## Goal of the exercise
From the entries below, output the line with "compound; space group;" and each following line up to and including the line with "BaMo4O8(PO4)2; I-42m; F", exactly as written.

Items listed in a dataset

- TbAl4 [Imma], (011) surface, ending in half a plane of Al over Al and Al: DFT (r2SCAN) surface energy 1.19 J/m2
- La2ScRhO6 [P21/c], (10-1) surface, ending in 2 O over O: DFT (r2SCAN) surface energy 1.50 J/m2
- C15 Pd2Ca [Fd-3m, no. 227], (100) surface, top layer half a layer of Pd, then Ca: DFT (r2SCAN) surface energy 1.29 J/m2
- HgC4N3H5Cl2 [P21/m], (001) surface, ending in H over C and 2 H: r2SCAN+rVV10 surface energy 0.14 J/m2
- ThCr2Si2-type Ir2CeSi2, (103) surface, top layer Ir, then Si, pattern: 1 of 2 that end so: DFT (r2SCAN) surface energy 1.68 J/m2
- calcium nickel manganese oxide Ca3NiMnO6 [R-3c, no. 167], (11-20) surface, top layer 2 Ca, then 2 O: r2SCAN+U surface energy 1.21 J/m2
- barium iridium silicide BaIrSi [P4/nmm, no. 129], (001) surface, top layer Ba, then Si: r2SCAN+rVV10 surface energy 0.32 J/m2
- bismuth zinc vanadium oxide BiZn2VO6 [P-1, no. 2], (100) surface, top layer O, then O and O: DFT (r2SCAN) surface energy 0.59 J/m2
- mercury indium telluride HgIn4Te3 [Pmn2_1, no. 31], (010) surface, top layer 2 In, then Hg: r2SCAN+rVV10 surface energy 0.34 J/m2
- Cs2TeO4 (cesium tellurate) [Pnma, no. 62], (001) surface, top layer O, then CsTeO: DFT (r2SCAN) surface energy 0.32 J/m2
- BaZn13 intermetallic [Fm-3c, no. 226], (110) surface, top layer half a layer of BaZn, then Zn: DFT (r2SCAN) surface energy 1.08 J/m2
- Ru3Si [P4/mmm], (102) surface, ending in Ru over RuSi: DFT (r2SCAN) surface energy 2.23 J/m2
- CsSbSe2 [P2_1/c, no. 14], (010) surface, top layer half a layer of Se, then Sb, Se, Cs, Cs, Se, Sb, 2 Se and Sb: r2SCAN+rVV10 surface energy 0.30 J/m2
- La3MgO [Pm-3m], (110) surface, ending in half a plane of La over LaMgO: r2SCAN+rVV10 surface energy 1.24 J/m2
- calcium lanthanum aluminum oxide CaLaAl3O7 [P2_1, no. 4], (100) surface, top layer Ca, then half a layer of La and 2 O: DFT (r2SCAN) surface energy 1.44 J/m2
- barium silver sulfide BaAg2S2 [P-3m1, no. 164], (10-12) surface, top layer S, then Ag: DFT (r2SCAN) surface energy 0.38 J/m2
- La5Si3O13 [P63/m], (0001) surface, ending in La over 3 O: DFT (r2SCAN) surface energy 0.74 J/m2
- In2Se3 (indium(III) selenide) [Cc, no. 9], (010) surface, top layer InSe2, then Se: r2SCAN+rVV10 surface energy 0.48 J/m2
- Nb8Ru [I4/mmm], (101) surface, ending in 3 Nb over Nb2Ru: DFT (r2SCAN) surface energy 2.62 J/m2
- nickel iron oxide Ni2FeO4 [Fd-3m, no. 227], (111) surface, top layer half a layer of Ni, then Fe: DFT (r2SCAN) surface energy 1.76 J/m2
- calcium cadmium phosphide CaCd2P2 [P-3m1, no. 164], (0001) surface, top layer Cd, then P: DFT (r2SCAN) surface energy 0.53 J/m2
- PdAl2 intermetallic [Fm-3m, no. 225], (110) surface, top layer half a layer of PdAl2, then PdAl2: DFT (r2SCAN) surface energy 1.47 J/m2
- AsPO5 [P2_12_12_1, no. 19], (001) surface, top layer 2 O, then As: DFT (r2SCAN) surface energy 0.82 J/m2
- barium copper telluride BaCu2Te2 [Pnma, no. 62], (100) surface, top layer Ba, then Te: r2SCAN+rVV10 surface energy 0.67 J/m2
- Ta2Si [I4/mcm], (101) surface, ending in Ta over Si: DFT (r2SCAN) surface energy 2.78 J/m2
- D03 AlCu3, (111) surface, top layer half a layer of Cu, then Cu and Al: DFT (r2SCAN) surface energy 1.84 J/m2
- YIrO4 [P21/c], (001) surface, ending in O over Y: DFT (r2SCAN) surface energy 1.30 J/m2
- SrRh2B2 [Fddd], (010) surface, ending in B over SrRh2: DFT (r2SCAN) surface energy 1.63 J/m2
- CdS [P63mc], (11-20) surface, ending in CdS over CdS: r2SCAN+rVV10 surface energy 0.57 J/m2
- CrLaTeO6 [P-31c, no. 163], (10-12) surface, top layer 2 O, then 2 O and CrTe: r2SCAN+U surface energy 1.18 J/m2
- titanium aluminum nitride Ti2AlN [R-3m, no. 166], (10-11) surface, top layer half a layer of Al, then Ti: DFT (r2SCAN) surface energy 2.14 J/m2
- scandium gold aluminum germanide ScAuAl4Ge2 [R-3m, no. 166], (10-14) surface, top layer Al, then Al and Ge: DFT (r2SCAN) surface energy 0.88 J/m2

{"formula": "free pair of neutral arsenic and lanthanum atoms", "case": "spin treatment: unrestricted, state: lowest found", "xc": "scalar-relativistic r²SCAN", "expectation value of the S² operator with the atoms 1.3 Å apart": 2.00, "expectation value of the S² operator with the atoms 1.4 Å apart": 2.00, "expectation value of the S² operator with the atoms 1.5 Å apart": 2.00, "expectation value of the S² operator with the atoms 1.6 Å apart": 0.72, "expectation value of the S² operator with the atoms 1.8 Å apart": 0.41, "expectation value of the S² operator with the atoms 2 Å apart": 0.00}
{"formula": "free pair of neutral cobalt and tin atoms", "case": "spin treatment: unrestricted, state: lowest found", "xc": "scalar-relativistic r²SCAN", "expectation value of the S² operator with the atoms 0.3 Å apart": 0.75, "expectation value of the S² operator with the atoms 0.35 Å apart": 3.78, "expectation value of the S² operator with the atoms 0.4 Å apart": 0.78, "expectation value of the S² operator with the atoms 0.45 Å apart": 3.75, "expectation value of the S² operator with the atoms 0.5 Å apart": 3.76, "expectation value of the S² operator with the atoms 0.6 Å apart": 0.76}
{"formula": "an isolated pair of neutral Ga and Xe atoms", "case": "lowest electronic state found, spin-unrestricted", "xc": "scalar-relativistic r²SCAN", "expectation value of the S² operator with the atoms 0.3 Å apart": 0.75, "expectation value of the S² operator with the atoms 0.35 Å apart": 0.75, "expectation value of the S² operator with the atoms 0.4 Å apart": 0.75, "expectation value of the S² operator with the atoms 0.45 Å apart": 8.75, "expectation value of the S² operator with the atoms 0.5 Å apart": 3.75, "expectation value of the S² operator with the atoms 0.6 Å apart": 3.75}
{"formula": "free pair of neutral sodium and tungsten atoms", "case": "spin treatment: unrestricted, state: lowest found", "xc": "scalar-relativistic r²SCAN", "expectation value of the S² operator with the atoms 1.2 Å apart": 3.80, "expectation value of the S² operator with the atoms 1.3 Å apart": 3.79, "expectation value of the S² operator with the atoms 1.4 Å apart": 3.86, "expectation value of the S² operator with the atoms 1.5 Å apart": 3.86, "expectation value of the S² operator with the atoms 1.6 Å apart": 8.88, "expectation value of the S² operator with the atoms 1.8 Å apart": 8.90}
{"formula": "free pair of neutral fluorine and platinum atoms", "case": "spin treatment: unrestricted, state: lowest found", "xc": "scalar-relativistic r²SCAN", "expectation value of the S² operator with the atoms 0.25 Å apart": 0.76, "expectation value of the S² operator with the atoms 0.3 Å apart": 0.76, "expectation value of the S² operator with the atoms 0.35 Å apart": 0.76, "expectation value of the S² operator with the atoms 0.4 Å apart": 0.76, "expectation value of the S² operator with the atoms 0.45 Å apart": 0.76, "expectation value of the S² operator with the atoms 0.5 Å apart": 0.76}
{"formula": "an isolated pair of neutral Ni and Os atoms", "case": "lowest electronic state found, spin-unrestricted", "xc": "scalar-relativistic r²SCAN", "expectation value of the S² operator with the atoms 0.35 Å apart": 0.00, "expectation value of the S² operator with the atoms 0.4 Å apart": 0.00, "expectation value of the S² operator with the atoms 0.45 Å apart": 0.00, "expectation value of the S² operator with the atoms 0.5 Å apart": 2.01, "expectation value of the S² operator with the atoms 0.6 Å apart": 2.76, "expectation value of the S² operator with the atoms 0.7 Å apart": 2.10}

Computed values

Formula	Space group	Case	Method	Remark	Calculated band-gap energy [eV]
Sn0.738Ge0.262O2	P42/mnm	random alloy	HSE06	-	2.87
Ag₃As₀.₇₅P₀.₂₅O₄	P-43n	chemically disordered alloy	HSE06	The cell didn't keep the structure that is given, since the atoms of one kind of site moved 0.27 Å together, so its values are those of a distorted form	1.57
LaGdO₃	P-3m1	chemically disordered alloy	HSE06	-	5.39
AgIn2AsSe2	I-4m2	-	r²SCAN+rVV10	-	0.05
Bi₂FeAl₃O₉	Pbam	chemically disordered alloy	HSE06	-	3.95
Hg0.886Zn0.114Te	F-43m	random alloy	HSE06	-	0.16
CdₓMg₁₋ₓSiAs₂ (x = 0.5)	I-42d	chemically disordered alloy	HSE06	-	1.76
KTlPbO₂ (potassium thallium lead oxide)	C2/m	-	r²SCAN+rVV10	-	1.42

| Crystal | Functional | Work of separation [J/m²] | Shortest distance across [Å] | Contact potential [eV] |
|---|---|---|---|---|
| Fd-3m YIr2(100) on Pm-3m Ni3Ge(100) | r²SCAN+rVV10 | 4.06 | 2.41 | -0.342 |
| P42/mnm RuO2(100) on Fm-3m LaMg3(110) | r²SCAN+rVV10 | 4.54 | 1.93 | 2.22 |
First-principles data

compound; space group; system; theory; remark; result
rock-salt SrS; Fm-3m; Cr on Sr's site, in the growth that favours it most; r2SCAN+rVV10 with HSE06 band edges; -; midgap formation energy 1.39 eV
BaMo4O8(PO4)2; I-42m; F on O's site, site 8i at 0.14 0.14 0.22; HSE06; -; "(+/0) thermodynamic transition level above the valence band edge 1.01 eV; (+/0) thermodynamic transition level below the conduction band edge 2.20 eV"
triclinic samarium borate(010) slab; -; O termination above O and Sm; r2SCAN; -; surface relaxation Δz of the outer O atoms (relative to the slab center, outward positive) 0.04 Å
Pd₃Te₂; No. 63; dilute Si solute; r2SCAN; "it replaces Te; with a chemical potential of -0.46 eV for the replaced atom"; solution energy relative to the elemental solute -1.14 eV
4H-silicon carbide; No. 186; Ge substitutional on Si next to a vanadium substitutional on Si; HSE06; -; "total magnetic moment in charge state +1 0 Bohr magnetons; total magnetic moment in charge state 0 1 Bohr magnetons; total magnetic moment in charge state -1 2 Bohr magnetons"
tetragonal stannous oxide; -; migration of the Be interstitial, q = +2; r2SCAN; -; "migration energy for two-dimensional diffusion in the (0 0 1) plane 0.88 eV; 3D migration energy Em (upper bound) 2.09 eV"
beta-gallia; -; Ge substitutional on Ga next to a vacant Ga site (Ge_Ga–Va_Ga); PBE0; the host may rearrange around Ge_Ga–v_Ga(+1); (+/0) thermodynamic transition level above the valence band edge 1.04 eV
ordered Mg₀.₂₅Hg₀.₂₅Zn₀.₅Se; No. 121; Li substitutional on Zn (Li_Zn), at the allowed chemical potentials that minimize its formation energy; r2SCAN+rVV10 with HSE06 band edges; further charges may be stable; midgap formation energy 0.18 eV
...
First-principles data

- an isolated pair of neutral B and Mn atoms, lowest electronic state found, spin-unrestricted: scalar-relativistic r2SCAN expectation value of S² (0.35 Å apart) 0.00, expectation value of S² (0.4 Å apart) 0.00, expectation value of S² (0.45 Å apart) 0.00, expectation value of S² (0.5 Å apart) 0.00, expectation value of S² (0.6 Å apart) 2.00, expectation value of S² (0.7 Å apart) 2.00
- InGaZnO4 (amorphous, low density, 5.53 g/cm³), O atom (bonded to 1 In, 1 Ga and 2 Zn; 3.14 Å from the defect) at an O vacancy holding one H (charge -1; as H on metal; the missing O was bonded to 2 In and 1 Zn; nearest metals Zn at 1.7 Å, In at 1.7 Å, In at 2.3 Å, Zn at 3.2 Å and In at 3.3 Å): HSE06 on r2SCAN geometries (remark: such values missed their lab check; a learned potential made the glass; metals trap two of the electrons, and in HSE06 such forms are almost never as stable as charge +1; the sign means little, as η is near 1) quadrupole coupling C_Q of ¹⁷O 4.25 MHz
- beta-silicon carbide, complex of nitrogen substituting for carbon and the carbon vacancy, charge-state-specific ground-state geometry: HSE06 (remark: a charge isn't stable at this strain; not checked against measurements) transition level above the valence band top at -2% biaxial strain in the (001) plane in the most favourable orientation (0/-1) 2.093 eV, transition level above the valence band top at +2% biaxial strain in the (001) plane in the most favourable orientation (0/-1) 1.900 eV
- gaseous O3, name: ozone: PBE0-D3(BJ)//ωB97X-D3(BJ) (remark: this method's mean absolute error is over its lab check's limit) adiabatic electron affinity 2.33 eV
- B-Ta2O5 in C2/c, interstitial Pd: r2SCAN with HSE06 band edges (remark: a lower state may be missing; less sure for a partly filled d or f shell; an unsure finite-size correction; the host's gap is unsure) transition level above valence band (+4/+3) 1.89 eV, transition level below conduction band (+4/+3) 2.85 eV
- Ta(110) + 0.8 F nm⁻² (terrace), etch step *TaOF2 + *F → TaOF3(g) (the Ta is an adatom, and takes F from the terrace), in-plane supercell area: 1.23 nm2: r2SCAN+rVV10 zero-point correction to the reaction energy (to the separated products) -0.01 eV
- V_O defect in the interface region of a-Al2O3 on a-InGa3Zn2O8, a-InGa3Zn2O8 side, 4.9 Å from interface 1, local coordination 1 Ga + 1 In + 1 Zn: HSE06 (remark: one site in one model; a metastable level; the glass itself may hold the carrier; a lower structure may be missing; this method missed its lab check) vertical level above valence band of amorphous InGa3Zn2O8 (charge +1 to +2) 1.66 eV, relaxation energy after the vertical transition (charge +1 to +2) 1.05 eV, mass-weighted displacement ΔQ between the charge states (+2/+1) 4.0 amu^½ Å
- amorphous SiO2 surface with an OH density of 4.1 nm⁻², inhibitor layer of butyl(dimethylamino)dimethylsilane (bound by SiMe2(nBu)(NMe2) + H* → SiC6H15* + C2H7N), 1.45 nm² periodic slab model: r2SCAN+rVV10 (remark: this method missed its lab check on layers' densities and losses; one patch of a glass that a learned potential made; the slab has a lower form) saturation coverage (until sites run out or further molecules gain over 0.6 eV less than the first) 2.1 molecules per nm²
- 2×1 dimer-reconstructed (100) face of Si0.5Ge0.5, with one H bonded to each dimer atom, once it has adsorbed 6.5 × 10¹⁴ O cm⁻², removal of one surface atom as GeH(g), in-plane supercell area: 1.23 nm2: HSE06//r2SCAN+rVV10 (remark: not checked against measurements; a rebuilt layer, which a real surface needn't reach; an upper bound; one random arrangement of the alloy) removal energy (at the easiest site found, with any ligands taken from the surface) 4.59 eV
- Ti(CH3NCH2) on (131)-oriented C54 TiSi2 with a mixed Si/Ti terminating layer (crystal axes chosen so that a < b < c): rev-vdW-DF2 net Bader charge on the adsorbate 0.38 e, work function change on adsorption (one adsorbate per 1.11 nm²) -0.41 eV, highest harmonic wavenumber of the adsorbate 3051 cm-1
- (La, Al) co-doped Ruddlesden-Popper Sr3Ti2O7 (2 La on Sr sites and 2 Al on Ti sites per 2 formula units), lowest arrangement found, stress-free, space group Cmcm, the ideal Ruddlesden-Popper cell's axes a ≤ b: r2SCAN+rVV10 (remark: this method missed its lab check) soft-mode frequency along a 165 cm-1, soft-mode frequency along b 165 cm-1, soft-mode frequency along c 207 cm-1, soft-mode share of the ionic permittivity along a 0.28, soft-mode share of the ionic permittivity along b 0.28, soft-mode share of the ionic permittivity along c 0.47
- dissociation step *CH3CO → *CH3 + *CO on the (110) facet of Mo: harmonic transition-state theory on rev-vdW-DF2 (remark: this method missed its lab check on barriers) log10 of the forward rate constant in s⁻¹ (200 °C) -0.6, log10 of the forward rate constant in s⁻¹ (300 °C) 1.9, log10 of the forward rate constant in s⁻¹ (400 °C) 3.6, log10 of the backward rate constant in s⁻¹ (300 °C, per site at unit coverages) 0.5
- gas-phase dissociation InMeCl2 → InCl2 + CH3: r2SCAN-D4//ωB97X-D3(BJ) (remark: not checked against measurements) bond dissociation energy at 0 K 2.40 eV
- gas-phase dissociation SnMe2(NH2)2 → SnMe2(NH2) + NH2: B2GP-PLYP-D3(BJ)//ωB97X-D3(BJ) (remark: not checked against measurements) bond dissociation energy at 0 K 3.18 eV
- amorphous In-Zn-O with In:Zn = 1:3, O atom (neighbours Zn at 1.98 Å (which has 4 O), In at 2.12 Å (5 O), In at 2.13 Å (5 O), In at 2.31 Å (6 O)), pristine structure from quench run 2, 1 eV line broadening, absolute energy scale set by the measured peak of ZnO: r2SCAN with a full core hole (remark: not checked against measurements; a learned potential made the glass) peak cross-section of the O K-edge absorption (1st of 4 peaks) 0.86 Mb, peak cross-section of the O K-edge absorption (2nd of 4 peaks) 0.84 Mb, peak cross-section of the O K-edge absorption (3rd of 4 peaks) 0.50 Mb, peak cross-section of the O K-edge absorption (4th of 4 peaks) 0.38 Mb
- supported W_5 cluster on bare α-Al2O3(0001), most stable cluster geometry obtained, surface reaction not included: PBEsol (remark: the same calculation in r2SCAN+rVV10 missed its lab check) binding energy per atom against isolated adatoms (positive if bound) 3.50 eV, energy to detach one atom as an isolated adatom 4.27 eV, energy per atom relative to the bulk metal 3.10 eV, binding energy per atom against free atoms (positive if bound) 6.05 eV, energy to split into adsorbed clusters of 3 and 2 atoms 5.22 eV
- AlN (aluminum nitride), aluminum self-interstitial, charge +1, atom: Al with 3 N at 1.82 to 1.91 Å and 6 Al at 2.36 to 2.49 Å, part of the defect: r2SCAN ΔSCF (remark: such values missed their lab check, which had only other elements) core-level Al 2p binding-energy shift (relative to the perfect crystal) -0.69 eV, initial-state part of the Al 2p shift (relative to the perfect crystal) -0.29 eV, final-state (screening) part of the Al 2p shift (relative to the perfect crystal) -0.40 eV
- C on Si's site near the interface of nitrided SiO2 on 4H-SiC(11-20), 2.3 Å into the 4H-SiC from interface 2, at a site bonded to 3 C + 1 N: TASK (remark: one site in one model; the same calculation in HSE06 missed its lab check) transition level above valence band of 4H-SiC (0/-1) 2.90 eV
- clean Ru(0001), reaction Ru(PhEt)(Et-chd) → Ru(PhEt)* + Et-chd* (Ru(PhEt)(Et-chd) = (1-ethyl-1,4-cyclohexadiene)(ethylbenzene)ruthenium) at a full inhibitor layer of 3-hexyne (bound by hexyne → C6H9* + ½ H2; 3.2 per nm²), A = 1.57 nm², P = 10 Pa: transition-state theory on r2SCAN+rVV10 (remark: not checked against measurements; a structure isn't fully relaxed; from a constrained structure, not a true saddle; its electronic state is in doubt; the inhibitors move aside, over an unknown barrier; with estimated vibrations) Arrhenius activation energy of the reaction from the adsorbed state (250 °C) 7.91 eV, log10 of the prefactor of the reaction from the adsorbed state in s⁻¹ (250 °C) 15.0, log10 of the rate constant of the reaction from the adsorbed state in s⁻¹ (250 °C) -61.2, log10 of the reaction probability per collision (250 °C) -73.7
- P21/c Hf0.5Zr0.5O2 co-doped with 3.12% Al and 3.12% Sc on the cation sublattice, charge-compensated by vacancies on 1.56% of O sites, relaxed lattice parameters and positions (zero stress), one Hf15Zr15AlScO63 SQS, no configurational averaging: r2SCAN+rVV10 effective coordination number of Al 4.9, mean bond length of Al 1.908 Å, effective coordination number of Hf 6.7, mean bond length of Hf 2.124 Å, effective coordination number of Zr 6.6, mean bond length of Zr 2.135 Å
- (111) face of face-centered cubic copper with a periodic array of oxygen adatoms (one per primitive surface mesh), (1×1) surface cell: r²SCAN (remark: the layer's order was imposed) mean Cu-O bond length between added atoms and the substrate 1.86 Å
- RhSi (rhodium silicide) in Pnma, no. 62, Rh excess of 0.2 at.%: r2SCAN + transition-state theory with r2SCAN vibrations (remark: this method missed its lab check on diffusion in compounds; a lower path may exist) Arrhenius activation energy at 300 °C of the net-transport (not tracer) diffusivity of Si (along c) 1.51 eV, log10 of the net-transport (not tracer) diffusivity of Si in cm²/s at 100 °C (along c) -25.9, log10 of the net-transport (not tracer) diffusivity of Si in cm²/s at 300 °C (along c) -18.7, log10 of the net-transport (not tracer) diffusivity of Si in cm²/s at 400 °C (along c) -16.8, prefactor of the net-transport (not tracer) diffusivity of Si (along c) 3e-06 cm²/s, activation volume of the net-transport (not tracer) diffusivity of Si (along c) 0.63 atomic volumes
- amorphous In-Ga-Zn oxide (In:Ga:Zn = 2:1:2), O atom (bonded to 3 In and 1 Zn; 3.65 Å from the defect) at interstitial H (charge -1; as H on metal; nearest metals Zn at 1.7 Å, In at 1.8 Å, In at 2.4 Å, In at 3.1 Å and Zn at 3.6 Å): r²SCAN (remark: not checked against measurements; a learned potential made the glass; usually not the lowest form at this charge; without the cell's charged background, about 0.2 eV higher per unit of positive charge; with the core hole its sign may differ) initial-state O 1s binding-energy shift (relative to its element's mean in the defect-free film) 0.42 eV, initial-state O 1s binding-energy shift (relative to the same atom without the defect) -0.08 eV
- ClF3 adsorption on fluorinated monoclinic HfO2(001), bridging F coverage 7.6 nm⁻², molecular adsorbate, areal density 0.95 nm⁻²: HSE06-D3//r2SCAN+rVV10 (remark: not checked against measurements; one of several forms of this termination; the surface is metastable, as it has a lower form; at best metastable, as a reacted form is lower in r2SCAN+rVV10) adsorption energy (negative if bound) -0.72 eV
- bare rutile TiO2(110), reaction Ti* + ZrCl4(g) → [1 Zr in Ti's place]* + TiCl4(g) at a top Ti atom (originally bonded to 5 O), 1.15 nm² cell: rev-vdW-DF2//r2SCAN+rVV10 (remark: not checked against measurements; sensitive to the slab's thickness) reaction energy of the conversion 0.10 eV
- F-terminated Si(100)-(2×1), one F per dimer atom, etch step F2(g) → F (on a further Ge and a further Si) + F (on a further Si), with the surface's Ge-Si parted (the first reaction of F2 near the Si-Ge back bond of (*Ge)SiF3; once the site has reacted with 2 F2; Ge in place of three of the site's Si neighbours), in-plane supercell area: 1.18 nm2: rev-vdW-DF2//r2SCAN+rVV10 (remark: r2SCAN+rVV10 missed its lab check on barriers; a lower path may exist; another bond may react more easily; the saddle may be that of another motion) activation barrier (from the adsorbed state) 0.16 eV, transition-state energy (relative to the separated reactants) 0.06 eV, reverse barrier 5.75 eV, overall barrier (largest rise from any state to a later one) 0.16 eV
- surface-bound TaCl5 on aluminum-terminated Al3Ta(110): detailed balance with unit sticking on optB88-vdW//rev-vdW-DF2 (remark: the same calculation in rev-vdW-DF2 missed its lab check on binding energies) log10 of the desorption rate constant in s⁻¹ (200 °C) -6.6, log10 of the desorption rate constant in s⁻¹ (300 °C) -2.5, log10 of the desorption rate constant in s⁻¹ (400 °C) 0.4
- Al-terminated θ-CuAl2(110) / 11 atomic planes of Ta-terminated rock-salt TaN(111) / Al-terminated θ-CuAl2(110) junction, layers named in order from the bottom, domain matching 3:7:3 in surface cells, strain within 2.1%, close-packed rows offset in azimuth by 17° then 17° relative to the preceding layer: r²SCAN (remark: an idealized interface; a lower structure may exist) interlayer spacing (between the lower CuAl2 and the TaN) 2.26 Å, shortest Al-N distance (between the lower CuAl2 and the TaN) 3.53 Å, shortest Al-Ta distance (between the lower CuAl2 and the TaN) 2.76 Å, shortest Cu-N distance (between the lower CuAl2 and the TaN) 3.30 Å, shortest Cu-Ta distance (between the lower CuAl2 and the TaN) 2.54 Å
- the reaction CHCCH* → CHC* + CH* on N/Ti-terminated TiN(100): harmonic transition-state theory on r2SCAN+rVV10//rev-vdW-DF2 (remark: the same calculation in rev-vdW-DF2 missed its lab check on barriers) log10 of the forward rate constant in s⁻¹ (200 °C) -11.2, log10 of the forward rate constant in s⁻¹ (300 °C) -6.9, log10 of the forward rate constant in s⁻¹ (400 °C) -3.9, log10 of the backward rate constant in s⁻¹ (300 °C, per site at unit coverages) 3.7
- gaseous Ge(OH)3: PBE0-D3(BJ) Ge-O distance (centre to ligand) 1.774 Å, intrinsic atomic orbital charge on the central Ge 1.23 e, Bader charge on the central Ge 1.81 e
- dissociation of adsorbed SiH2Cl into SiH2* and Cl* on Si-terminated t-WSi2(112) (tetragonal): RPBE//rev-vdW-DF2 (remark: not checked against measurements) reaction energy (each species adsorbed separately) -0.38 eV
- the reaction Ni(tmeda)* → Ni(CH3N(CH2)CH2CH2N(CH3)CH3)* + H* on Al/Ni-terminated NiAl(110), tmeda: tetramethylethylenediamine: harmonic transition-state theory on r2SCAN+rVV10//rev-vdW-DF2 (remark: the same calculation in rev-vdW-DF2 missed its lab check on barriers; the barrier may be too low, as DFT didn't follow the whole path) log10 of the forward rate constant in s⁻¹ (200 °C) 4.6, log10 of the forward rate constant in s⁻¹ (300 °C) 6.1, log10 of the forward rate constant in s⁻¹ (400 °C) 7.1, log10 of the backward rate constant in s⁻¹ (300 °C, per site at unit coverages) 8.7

## Written reply
compound; space group; system; theory; remark; result
rock-salt SrS; Fm-3m; Cr on Sr's site, in the growth that favours it most; r2SCAN+rVV10 with HSE06 band edges; -; midgap formation energy 1.39 eV
BaMo4O8(PO4)2; I-42m; F on O's site, site 8i at 0.14 0.14 0.22; HSE06; -; "(+/0) thermodynamic transition level above the valence band edge 1.01 eV; (+/0) thermodynamic transition level below the conduction band edge 2.20 eV"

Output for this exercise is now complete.